- Your assignment:
Return the data below exactly, but only from the line containing "for the Al(111)–single-layer" through the line containing "A: The electron barrier is 1.20 eV.", with both of those lines included.

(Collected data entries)
------------------------------------

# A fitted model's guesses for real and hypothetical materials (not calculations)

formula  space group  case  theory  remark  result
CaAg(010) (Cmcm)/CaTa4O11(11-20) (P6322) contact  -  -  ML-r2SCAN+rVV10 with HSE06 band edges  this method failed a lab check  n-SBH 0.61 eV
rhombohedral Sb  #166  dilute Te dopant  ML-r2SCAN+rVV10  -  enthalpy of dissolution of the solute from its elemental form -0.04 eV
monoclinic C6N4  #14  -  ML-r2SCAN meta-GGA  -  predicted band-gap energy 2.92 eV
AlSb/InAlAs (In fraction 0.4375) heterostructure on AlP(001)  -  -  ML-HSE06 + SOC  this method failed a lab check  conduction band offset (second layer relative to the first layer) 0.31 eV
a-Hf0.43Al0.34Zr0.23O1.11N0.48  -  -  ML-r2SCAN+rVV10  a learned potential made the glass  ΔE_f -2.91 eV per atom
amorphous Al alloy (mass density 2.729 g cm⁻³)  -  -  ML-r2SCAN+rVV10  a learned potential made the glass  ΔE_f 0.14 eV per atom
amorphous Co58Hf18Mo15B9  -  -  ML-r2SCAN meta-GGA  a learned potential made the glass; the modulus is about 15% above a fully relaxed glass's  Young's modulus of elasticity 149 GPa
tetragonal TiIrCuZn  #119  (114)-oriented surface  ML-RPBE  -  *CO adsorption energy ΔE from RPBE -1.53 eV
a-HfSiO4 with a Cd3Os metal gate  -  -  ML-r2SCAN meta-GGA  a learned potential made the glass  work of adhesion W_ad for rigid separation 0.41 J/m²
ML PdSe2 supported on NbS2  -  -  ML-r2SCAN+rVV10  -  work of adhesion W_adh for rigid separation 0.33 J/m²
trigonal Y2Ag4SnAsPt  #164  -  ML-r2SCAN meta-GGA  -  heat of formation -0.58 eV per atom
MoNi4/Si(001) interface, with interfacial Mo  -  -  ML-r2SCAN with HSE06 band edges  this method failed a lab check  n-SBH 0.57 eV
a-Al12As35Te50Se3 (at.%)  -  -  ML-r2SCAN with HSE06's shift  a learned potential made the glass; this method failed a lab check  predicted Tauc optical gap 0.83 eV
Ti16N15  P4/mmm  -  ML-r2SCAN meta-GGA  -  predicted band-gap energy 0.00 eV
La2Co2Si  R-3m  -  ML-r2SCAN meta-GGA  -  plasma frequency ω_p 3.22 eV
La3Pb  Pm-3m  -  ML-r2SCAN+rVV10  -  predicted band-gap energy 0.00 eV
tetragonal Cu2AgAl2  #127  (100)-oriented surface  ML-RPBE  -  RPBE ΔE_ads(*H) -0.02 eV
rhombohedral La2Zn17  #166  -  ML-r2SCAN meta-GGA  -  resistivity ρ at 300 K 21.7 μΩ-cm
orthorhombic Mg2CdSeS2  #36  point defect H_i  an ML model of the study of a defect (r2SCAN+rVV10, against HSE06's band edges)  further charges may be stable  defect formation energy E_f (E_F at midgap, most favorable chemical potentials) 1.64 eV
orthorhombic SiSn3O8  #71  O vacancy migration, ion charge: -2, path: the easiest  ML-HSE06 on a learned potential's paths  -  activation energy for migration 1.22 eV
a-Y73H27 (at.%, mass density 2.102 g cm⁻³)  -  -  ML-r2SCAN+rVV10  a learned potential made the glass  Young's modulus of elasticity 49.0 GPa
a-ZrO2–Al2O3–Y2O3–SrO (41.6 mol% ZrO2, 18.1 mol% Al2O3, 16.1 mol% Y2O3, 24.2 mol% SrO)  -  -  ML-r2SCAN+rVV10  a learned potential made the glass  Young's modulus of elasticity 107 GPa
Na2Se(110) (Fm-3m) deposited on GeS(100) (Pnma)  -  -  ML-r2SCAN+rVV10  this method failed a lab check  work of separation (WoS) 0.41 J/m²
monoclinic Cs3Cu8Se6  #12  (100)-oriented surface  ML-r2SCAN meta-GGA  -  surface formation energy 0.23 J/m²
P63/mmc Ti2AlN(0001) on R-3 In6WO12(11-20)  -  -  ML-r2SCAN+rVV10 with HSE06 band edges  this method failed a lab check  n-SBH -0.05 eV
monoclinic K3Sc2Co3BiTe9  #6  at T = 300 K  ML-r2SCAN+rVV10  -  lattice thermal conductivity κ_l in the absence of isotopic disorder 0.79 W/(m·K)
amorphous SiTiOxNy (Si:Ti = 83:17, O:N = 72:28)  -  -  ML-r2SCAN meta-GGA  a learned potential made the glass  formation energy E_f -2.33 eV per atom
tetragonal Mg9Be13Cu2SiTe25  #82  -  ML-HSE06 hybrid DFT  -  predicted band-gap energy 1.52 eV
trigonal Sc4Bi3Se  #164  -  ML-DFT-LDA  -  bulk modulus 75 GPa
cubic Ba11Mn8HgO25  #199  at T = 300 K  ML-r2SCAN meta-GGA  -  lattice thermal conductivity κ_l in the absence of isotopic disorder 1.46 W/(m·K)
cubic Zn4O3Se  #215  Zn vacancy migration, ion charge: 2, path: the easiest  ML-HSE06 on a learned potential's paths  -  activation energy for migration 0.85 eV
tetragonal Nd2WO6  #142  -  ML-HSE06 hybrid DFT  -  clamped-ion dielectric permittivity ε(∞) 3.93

------------------------------------

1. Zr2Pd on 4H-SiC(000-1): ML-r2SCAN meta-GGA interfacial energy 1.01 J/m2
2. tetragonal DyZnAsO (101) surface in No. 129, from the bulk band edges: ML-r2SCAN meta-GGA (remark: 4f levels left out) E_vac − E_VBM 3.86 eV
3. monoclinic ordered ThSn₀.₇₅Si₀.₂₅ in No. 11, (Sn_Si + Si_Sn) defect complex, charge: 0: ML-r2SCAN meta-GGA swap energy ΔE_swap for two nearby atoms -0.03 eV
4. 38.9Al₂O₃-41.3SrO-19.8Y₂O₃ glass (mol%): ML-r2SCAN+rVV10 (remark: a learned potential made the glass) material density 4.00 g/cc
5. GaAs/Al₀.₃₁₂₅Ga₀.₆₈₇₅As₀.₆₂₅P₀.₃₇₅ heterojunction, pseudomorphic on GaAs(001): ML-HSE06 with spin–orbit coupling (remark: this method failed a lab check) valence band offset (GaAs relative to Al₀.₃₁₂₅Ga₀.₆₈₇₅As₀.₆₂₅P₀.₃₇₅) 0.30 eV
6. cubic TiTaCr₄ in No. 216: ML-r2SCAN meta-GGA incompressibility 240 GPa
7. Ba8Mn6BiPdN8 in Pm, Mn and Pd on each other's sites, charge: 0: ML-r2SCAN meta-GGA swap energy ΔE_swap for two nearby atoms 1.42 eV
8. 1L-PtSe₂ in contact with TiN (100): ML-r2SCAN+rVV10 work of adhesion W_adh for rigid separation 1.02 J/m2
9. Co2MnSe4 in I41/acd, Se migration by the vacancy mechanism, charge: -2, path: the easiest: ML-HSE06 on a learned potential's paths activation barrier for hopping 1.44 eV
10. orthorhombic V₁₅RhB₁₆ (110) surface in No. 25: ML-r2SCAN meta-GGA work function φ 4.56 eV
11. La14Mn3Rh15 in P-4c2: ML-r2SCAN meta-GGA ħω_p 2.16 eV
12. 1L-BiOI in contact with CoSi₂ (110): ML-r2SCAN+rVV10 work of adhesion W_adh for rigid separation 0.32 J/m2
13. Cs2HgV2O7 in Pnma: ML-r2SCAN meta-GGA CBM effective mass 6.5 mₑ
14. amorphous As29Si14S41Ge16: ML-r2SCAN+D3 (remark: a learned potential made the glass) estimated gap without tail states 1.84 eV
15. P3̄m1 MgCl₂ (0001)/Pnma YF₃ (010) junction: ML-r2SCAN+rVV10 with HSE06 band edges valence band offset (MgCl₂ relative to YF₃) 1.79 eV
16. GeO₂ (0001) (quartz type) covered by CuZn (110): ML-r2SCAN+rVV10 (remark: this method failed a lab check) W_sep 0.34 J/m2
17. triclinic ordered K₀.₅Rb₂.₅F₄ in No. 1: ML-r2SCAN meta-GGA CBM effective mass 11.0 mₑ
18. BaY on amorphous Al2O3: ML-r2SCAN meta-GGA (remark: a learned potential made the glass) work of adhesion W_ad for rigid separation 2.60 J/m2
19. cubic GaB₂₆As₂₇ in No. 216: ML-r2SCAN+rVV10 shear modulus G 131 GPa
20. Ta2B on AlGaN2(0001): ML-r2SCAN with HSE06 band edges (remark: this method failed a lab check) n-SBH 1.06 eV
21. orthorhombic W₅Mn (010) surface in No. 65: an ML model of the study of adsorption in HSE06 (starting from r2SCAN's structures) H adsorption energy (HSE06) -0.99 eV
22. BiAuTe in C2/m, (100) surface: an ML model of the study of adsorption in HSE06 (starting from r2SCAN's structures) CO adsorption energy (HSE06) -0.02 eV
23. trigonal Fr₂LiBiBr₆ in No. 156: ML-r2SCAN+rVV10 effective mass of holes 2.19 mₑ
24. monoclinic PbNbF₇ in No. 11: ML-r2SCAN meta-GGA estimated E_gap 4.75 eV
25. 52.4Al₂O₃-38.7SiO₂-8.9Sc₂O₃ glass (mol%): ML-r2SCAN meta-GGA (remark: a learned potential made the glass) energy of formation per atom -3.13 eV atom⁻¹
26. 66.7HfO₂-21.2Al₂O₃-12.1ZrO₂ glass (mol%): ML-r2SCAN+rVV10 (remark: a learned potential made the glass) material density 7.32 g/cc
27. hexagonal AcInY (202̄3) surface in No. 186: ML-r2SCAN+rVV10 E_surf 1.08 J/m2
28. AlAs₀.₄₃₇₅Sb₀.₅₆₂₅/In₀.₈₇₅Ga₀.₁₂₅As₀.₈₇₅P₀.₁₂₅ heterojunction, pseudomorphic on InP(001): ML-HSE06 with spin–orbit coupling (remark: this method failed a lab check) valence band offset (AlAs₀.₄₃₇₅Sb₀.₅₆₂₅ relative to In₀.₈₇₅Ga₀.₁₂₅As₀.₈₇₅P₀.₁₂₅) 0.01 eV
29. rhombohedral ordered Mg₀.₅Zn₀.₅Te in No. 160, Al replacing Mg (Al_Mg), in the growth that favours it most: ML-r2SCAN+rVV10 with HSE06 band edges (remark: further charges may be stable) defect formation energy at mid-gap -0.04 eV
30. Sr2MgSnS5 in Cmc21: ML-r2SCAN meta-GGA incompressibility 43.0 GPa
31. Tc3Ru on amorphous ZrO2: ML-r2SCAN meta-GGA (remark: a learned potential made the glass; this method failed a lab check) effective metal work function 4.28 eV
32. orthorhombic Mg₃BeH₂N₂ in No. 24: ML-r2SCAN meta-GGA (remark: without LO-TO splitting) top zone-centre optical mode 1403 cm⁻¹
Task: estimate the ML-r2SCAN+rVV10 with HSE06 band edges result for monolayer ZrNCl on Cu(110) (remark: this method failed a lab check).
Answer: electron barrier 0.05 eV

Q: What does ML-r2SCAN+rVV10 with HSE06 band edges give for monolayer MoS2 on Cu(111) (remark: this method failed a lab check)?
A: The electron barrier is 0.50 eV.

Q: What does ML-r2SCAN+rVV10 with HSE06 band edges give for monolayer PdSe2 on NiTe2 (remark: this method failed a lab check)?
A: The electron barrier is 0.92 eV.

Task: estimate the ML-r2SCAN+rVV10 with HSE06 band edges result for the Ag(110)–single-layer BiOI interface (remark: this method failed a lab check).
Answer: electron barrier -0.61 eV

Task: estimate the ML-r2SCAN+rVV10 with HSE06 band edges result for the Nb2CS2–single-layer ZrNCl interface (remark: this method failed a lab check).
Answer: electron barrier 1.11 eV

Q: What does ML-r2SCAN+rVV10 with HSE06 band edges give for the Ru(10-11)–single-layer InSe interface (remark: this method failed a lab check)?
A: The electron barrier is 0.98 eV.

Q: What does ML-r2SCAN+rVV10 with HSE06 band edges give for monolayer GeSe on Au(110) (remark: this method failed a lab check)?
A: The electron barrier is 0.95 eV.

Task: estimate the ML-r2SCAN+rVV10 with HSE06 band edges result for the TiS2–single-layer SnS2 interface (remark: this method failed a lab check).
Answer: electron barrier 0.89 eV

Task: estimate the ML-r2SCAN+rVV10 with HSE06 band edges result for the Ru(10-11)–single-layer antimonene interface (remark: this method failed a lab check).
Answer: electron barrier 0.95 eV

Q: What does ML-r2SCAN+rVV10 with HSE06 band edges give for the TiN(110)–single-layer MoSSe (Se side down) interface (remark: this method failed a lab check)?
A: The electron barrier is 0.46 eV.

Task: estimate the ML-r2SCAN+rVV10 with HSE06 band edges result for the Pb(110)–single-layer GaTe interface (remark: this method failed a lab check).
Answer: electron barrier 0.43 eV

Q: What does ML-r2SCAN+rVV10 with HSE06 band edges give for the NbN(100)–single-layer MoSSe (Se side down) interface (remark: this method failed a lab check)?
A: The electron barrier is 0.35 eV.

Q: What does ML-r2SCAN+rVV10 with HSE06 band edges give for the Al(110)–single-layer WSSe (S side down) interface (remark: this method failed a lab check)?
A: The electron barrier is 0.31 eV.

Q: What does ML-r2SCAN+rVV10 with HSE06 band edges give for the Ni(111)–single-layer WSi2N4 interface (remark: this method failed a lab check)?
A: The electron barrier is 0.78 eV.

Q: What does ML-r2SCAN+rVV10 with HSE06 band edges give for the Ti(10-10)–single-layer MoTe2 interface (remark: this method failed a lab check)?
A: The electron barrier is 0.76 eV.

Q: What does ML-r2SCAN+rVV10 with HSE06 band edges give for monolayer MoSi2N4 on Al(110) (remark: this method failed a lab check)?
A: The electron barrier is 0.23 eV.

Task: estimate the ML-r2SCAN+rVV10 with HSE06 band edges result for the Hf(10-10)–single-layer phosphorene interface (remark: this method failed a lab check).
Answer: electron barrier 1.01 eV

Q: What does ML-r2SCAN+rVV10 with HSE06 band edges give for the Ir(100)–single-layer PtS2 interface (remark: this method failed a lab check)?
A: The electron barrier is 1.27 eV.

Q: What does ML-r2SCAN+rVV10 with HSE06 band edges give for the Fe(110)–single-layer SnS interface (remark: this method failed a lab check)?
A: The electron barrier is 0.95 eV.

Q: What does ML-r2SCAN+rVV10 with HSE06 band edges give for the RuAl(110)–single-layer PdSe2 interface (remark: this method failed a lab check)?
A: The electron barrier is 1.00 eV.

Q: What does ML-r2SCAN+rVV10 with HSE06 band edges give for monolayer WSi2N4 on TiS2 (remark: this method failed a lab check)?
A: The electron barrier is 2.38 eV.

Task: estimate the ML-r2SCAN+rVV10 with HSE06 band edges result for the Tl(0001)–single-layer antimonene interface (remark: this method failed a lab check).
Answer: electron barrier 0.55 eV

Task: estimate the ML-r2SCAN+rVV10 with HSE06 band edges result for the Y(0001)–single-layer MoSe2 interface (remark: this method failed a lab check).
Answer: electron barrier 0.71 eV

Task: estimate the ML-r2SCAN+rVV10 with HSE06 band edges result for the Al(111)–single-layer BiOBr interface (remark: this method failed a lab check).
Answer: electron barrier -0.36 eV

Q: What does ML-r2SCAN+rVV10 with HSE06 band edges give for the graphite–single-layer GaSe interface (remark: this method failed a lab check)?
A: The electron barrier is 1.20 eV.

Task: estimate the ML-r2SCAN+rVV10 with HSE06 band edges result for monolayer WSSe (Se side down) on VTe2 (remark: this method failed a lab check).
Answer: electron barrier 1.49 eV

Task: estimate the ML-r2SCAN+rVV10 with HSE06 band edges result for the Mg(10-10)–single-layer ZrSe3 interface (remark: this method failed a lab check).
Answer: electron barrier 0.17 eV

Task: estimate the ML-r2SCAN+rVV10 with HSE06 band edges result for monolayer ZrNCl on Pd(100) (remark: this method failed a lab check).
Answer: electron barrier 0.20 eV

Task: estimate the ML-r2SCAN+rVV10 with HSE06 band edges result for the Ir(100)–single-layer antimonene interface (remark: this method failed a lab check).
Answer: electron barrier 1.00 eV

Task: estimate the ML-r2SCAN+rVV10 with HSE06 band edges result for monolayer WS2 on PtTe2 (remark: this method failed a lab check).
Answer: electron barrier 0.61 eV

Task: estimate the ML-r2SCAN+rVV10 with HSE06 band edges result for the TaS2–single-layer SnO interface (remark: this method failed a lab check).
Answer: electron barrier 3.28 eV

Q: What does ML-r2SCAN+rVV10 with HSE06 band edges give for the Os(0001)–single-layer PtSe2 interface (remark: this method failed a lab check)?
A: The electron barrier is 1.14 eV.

------------------------------------

- Answer for the task:
Task: estimate the ML-r2SCAN+rVV10 with HSE06 band edges result for the Al(111)–single-layer BiOBr interface (remark: this method failed a lab check).
Answer: electron barrier -0.36 eV

Q: What does ML-r2SCAN+rVV10 with HSE06 band edges give for the graphite–single-layer GaSe interface (remark: this method failed a lab check)?
A: The electron barrier is 1.20 eV.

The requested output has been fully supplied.